> **What you will do**: Using the records below, write out again exactly the lines that begin at the line containing "With AM05, we obtain for ordered" and end at the line containing "With LDA, we obtain for ZrRuTe", and no other lines.

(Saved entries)
★ ★ ★ ★

First-principles data

With AM05, we obtain for Fr<sub>2</sub>NaScBr<sub>2</sub>Cl<sub>4</sub> (I4/mmm, No. 139) a hole effective mass (harmonic mean over directions) of 1.593 m₀.
With GGA-PBEsol, we obtain for ScAgS<sub>2</sub> (P-42<sub>1</sub>m, No. 113) a hole effective mass (harmonic mean over directions) of 0.515 m₀, a Hill-averaged shear modulus G<sub>H</sub> of 37.43 GPa, a Young's modulus (Voigt–Reuss–Hill average) of 97.19 GPa, an elastic stiffness constant C<sub>11</sub> of 125.1 GPa, an elastic stiffness constant C<sub>12</sub> of 54.67 GPa and an elastic stiffness constant C<sub>13</sub> of 63.54 GPa.
With AM05, we obtain for ordered Rb<sub>0.75</sub>K<sub>0.25</sub>NaS (I4mm, No. 107) a hole effective mass (harmonic mean over directions) of 1.420 m₀ and an enthalpy of mixing ΔH<sub>mix</sub> from the P4/nmm end members KNaS and RbNaS of 1.926 meV/atom.
With LMBJ, we obtain for K<sub>2</sub>HgTe (Fm-3m, No. 225) a hole effective mass (harmonic mean over directions) of 0.673 m₀.
Calculations on Li2GaAlO4 (I-4) with r²SCAN (remark: doubtful) yield a hole effective mass (harmonic mean over directions) of 3.363 m₀.
With GGA-PBEsol, we obtain for ordered Cd<sub>0.75</sub>Mg<sub>0.25</sub>Se<sub>0.5</sub>Te<sub>0.5</sub> (P3m1, No. 156) a hole effective mass (harmonic mean over directions) of 0.239 m₀, a Hill-averaged shear modulus G<sub>H</sub> of 13.15 GPa, a Young's modulus (Voigt–Reuss–Hill average) of 35.89 GPa, an elastic stiffness constant C<sub>11</sub> of 62.91 GPa and an elastic stiffness constant C<sub>12</sub> of 36.74 GPa.
Calculations on Al7InO12 (Pm) with r²SCAN yield a hole effective mass (harmonic mean over directions) of 3.373 m₀.
Calculations on ordered Pb<sub>2</sub>ZnS<sub>1.5</sub>Se<sub>1.5</sub> (P3m1, No. 156) with LDA yield a hole effective mass (harmonic mean over directions) of 0.576 m₀.
Calculations on ZnGe3O4 (Pmm2) with r2SCAN+rVV10 yield a hole effective mass (harmonic mean over directions) of 0.656 m₀.
With LDA, we obtain for ZrRuTe (F-43m, No. 216) a hole effective mass (harmonic mean over directions) of 0.692 m₀.
With GGA-PBEsol, we obtain for Sr<sub>2</sub>Ca<sub>4</sub>Te<sub>3</sub>Se<sub>3</sub> (C2/m, No. 12) a hole effective mass (harmonic mean over directions) of 0.355 m₀, a Hill-averaged shear modulus G<sub>H</sub> of 27.32 GPa, a Young's modulus (Voigt–Reuss–Hill average) of 67.66 GPa, a highest phonon frequency at q = 0 for the cell used in the calculation of 222.8 cm-1, an enthalpy of mixing ΔH<sub>mix</sub> from the Immm end members SrCa<sub>2</sub>Te<sub>3</sub> and SrCa<sub>2</sub>Se<sub>3</sub> of 22.89 meV/atom and a Poisson's ratio (Hill) of 0.238.
Calculations on Mg4ZnS4Se (R3m) with AM05 yield a hole effective mass (harmonic mean over directions) of 0.441 m₀.
Calculations on Rb4K4Se3S (Pm) with r2SCAN+D3(BJ)-ATM yield a hole effective mass (harmonic mean over directions) of 1.635 m₀ and an enthalpy of mixing ΔH<sub>mix</sub> from the Pnma end members RbKS and RbKSe of 1.841 meV/atom.
Calculations on cesium hexafluoroiodate(V) (CsIF<sub>6</sub>) (R-3m, No. 166) with PBEsol+D3(BJ) (remark: doubtful) yield a hole effective mass (harmonic mean over directions) of 4.359 m₀.
With MN12-L, we obtain for MgGeAsP (I2<sub>1</sub>2<sub>1</sub>2<sub>1</sub>, No. 24) a hole effective mass (harmonic mean over directions) of 0.293 m₀.
With LDA, we obtain for ordered Sc<sub>0.5</sub>Al<sub>0.5</sub>N (P3m1, No. 156) (remark: doubtful) a hole effective mass (harmonic mean over directions) of 2.217 m₀.
Calculations on Cs<sub>2</sub>CdSnI<sub>6</sub> (Fm-3m, No. 225) with GGA-PBEsol yield a hole effective mass (harmonic mean over directions) of 0.395 m₀, a Hill-averaged shear modulus G<sub>H</sub> of 8.69 GPa, a Young's modulus (Voigt–Reuss–Hill average) of 22.85 GPa, an elastic stiffness constant C<sub>11</sub> of 39.15 GPa and an elastic stiffness constant C<sub>12</sub> of 11.22 GPa.
With HSE06+D3(BJ), we obtain for MgS<sub>2</sub>O<sub>6</sub> (R3, No. 146) (remark: doubtful) a hole effective mass (harmonic mean over directions) of 2.855 m₀.
Calculations on CsKLi<sub>2</sub>ZrSe<sub>4</sub> (P2, No. 3) with GGA-PBEsol yield a hole effective mass (harmonic mean over directions) of 0.945 m₀, a Hill-averaged shear modulus G<sub>H</sub> of 8.10 GPa, a Young's modulus (Voigt–Reuss–Hill average) of 20.71 GPa, a highest phonon frequency at q = 0 for the cell used in the calculation of 410.3 cm-1, an enthalpy of mixing ΔH<sub>mix</sub> from the C222 end members Cs<sub>2</sub>Li<sub>2</sub>ZrSe<sub>4</sub> and K<sub>2</sub>Li<sub>2</sub>ZrSe<sub>4</sub> of 2.892 meV/atom and a Poisson's ratio (Hill) of 0.279.
With r2SCAN+D3(BJ), we obtain for FrCsTiCl<sub>6</sub> (F-43m, No. 216) (remark: doubtful) a hole effective mass (harmonic mean over directions) of 2.240 m₀.
With GGA-PBEsol, we obtain for InAl<sub>2</sub>P<sub>2</sub>N (Imm2, No. 44) a hole effective mass (harmonic mean over directions) of 0.504 m₀, a Hill-averaged shear modulus G<sub>H</sub> of 48.95 GPa, a Young's modulus (Voigt–Reuss–Hill average) of 126.2 GPa, a Poisson's ratio (Hill) of 0.289 and an empirical-model Hv of 7.392 GPa.
With SCAN+rVV10, we obtain for CaBO<sub>3</sub> (P1, No. 1) (remark: doubtful) a hole effective mass (harmonic mean over directions) of 2.780 m₀.
With WC, we obtain for CaZnSe<sub>2</sub> (R-3m, No. 166) a hole effective mass (harmonic mean over directions) of 0.314 m₀, an elastic stiffness constant C<sub>12</sub> of 45.96 GPa, an elastic stiffness constant C<sub>13</sub> of 42.20 GPa and an elastic stiffness constant C<sub>33</sub> of 104.1 GPa.
Calculations on Ti2Pt2GeSi (R3m) with optB88-vdW yield a hole effective mass (harmonic mean over directions) of 0.734 m₀.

★ ★ ★ ★

> **Solution to the exercise**:
With AM05, we obtain for ordered Rb<sub>0.75</sub>K<sub>0.25</sub>NaS (I4mm, No. 107) a hole effective mass (harmonic mean over directions) of 1.420 m₀ and an enthalpy of mixing ΔH<sub>mix</sub> from the P4/nmm end members KNaS and RbNaS of 1.926 meV/atom.
With LMBJ, we obtain for K<sub>2</sub>HgTe (Fm-3m, No. 225) a hole effective mass (harmonic mean over directions) of 0.673 m₀.
Calculations on Li2GaAlO4 (I-4) with r²SCAN (remark: doubtful) yield a hole effective mass (harmonic mean over directions) of 3.363 m₀.
With GGA-PBEsol, we obtain for ordered Cd<sub>0.75</sub>Mg<sub>0.25</sub>Se<sub>0.5</sub>Te<sub>0.5</sub> (P3m1, No. 156) a hole effective mass (harmonic mean over directions) of 0.239 m₀, a Hill-averaged shear modulus G<sub>H</sub> of 13.15 GPa, a Young's modulus (Voigt–Reuss–Hill average) of 35.89 GPa, an elastic stiffness constant C<sub>11</sub> of 62.91 GPa and an elastic stiffness constant C<sub>12</sub> of 36.74 GPa.
Calculations on Al7InO12 (Pm) with r²SCAN yield a hole effective mass (harmonic mean over directions) of 3.373 m₀.
Calculations on ordered Pb<sub>2</sub>ZnS<sub>1.5</sub>Se<sub>1.5</sub> (P3m1, No. 156) with LDA yield a hole effective mass (harmonic mean over directions) of 0.576 m₀.
Calculations on ZnGe3O4 (Pmm2) with r2SCAN+rVV10 yield a hole effective mass (harmonic mean over directions) of 0.656 m₀.
With LDA, we obtain for ZrRuTe (F-43m, No. 216) a hole effective mass (harmonic mean over directions) of 0.692 m₀.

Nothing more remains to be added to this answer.